Goal of the exercise: Using the listing below, count every line that contains the word "relaxation"; respond with the count alone.

Entries supplied:
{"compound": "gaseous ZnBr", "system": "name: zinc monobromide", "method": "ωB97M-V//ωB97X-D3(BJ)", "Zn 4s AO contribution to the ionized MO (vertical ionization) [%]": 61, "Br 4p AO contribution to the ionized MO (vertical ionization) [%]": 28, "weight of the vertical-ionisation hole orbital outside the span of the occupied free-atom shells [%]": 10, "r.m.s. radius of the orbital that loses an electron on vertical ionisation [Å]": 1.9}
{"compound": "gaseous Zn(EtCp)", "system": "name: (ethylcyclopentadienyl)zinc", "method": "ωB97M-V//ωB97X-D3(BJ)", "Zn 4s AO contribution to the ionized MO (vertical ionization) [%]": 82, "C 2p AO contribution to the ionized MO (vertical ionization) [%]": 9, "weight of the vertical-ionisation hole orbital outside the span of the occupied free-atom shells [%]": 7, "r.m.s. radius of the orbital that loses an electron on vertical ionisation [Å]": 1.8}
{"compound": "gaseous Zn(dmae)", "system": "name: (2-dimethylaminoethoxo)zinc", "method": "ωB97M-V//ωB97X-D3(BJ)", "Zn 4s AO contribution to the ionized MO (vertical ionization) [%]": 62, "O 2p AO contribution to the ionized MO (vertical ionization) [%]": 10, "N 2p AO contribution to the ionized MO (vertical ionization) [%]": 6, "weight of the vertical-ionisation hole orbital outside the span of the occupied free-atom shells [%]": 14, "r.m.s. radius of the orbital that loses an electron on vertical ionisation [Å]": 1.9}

* * *

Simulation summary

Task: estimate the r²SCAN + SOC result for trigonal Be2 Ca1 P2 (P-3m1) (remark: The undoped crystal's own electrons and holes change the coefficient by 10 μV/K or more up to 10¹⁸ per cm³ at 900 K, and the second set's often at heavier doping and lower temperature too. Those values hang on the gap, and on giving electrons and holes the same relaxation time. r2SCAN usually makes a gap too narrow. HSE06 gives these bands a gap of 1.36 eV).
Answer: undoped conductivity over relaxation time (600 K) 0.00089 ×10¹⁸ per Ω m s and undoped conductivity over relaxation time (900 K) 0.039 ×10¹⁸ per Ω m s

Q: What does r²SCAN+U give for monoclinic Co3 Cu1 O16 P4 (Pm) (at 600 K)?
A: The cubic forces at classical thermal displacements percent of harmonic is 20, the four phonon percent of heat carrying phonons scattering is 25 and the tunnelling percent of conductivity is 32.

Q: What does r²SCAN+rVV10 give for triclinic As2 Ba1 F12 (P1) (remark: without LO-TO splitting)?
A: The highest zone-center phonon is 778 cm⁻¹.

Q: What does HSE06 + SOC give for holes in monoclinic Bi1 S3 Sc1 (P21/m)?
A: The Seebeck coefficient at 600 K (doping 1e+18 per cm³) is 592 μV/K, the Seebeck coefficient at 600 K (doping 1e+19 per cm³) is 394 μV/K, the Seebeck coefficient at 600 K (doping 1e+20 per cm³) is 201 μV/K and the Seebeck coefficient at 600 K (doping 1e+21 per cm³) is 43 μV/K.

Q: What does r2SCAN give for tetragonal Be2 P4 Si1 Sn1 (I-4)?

Expected answer: 2